[What to work on]: Send back exactly the lines from the opening line of the records below through the one with "(Ti 3d): 0.85".

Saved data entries
....

Simulation summary

## MnPdTe2 (R3m)
r²SCAN+rVV10 results
states at the Fermi level per eV per atom of its element (Mn 3d): 0.23
states at the Fermi level per eV per atom of its element (Pd 4d): 0.35
states at the Fermi level per eV per atom of its element (Te 5s): 0.010
states at the Fermi level per eV per atom of its element (Te 5p): 0.47

## tetragonal TiNb2Pd (P4mm)
r2SCAN meta-GGA results
states at the Fermi level per eV per atom of its element (Ti 3d): 0.85
states at the Fermi level per eV per atom of its element (Nb 4d): 0.79
states at the Fermi level per eV per atom of its element (Pd 4d): 0.27

## hexagonal Ta2Ni3Zn (P63/mmc)
r2SCAN meta-GGA results
states at the Fermi level per eV per atom of its element (Ta 5d): 1.20
states at the Fermi level per eV per atom of its element (Ni 3d): 0.57
states at the Fermi level per eV per atom of its element (Zn 3d): 0.024

## hexagonal Sn2Mo15S19 (P63/m)
r2SCAN meta-GGA results
states at the Fermi level per eV per atom of its element (Sn 5s): 0.028
states at the Fermi level per eV per atom of its element (Sn 5p): 0.21
states at the Fermi level per eV per atom of its element (Mo 4d): 0.67
states at the Fermi level per eV per atom of its element (S 3p): 0.22

## monoclinic Ca3Au8Ge3 (C2/m)
r2SCAN meta-GGA results
states at the Fermi level per eV per atom of its element (Ca 3d): 0.32
states at the Fermi level per eV per atom of its element (Au 5d): 0.10
states at the Fermi level per eV per atom of its element (Ge 4s): 0.067
states at the Fermi level per eV per atom of its element (Ge 4p): 0.58

## Mn3Ni3Sn2 (R3m)
r2SCAN meta-GGA results
states at the Fermi level per eV per atom of its element (Mn 3d): 0.42
states at the Fermi level per eV per atom of its element (Ni 3d): 0.46
states at the Fermi level per eV per atom of its element (Sn 5s): 0.034
states at the Fermi level per eV per atom of its element (Sn 5p): 0.29

## rhombohedral Pd4PtSn10 (R-3m)
r2SCAN meta-GGA results
states at the Fermi level per eV per atom of its element (Pd 4d): 0.19
states at the Fermi level per eV per atom of its element (Pt 5d): 0.19
states at the Fermi level per eV per atom of its element (Sn 5s): 0.098
states at the Fermi level per eV per atom of its element (Sn 5p): 0.26

## monoclinic Ba8RhN2 (C2/m)
r²SCAN+rVV10 results
states at the Fermi level per eV per atom of its element (Ba 5d): 0.38
states at the Fermi level per eV per atom of its element (Rh 4d): 0.083
states at the Fermi level per eV per atom of its element (N 2p): 0.11

## rhombohedral SrPdCu2Ga4 (R-3m)
r2SCAN meta-GGA results
states at the Fermi level per eV per atom of its element (Sr 4d): 0.36
states at the Fermi level per eV per atom of its element (Pd 4d): 0.24
states at the Fermi level per eV per atom of its element (Cu 3d): 0.096
states at the Fermi level per eV per atom of its element (Ga 4s): 0.044
states at the Fermi level per eV per atom of its element (Ga 4p): 0.35

## Sc3TaMn8 (P1)
r2SCAN meta-GGA results
states at the Fermi level per eV per atom of its element (Sc 3d): 0.71
states at the Fermi level per eV per atom of its element (Ta 5d): 0.99
states at the Fermi level per eV per atom of its element (Mn 3d): 0.55

## orthorhombic YMg2Au (Cmcm)
r2SCAN meta-GGA results
states at the Fermi level per eV per atom of its element (Y 4d): 1.22
states at the Fermi level per eV per atom of its element (Au 5d): 0.046

## cubic Sr2Ca6Pt (Fm-3m)
r2SCAN meta-GGA results
states at the Fermi level per eV per atom of its element (Sr 4d): 0.69
states at the Fermi level per eV per atom of its element (Ca 3d): 0.34
states at the Fermi level per eV per atom of its element (Pt 5d): 0.031

## monoclinic Sr3AuI3 (P21/m)
r²SCAN+rVV10 results
states at the Fermi level per eV per atom of its element (Sr 4d): 0.18
states at the Fermi level per eV per atom of its element (Au 5d): 0.006
states at the Fermi level per eV per atom of its element (I 5p): 0.016

## cubic Sc12Ni6Sn (Im-3)
r2SCAN meta-GGA results
states at the Fermi level per eV per atom of its element (Sc 3d): 1.13
states at the Fermi level per eV per atom of its element (Ni 3d): 0.49
states at the Fermi level per eV per atom of its element (Sn 5s): 0.011
states at the Fermi level per eV per atom of its element (Sn 5p): 0.28

## La2Pd4Ge3Bi (P-4m2)
r2SCAN meta-GGA results
states at the Fermi level per eV per atom of its element (La 5d): 0.79
states at the Fermi level per eV per atom of its element (La 4f): 0.11
states at the Fermi level per eV per atom of its element (Pd 4d): 0.32
states at the Fermi level per eV per atom of its element (Ge 4s): 0.054
states at the Fermi level per eV per atom of its element (Ge 4p): 0.58
states at the Fermi level per eV per atom of its element (Bi 6s): 0.063

## cubic CaLaAgGa (F-43m)
r2SCAN meta-GGA results
states at the Fermi level per eV per atom of its element (Ca 3d): 0.40
states at the Fermi level per eV per atom of its element (La 5d): 0.77
states at the Fermi level per eV per atom of its element (La 4f): 0.13
states at the Fermi level per eV per atom of its element (Ag 4d): 0.076
states at the Fermi level per eV per atom of its element (Ga 4s): 0.027
states at the Fermi level per eV per atom of its element (Ga 4p): 1.10

## orthorhombic Sc11Mg9Ag4 (Cmmm)
r2SCAN meta-GGA results
states at the Fermi level per eV per atom of its element (Sc 3d): 1.29
states at the Fermi level per eV per atom of its element (Ag 4d): 0.041

## orthorhombic FeCo4Zn2 (Cmmm)
r2SCAN meta-GGA results
states at the Fermi level per eV per atom of its element (Fe 3d): 0.43
states at the Fermi level per eV per atom of its element (Co 3d): 0.74
states at the Fermi level per eV per atom of its element (Zn 3d): 0.010

## orthorhombic HfZrRh (Cmcm)
r2SCAN meta-GGA results
states at the Fermi level per eV per atom of its element (Hf 5d): 0.58
states at the Fermi level per eV per atom of its element (Zr 4d): 0.55
states at the Fermi level per eV per atom of its element (Rh 4d): 0.59

## La2Pt6Si (P-3m1)
r2SCAN meta-GGA results
states at the Fermi level per eV per atom of its element (La 5d): 0.27
states at the Fermi level per eV per atom of its element (La 4f): 0.048
states at the Fermi level per eV per atom of its element (Pt 5d): 0.19
states at the Fermi level per eV per atom of its element (Si 3p): 0.40

## tetragonal Sc2Mg2Cu2AuZn (P-4m2)
r2SCAN meta-GGA results
states at the Fermi level per eV per atom of its element (Sc 3d): 1.20
states at the Fermi level per eV per atom of its element (Cu 3d): 0.11
states at the Fermi level per eV per atom of its element (Au 5d): 0.077
states at the Fermi level per eV per atom of its element (Zn 3d): 0.012

## hexagonal Ti5Pt3O (P63/mcm)
r2SCAN meta-GGA results
states at the Fermi level per eV per atom of its element (Ti 3d): 1.17
states at the Fermi level per eV per atom of its element (Pt 5d): 0.28
states at the Fermi level per eV per atom of its element (O 2p): 0.057

## Ba2Zn4In3Al (P-4m2)
r2SCAN meta-GGA results
states at the Fermi level per eV per atom of its element (Ba 5d): 0.59
states at the Fermi level per eV per atom of its element (Zn 3d): 0.011
states at the Fermi level per eV per atom of its element (In 5s): 0.040
states at the Fermi level per eV per atom of its element (In 5p): 0.55
states at the Fermi level per eV per atom of its element (Al 3p): 0.43

## cubic TiFeNiSn (F-43m)
r2SCAN meta-GGA results
states at the Fermi level per eV per atom of its element (Ti 3d): 0.79
states at the Fermi level per eV per atom of its element (Fe 3d): 0.41
states at the Fermi level per eV per atom of its element (Ni 3d): 0.64
states at the Fermi level per eV per atom of its element (Sn 5s): 0.013
states at the Fermi level per eV per atom of its element (Sn 5p): 0.19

....

[Written response]:
Simulation summary

## MnPdTe2 (R3m)
r²SCAN+rVV10 results
states at the Fermi level per eV per atom of its element (Mn 3d): 0.23
states at the Fermi level per eV per atom of its element (Pd 4d): 0.35
states at the Fermi level per eV per atom of its element (Te 5s): 0.010
states at the Fermi level per eV per atom of its element (Te 5p): 0.47

## tetragonal TiNb2Pd (P4mm)
r2SCAN meta-GGA results
states at the Fermi level per eV per atom of its element (Ti 3d): 0.85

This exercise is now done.